§ **EXERCISE DETAILS**
Give the data again in full. Keep every line the same.

[[ DATA EXCERPT open ]]

Crystal & Symmetry & Theory & Elastic constant (C66) [GPa] \\
\hline
N₁₀H₉ClO₂ & P1̄ & ML-r2SCAN+rVV10 & 9.9 \\
Sr₂NiPdIn₄ & Amm2 & ML-r²SCAN & 50.1 \\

[[ DATA EXCERPT closed ]]

§ **ANSWER TO THIS TASK**
Crystal & Symmetry & Theory & Elastic constant (C66) [GPa] \\
\hline
N₁₀H₉ClO₂ & P1̄ & ML-r2SCAN+rVV10 & 9.9 \\
Sr₂NiPdIn₄ & Amm2 & ML-r²SCAN & 50.1 \\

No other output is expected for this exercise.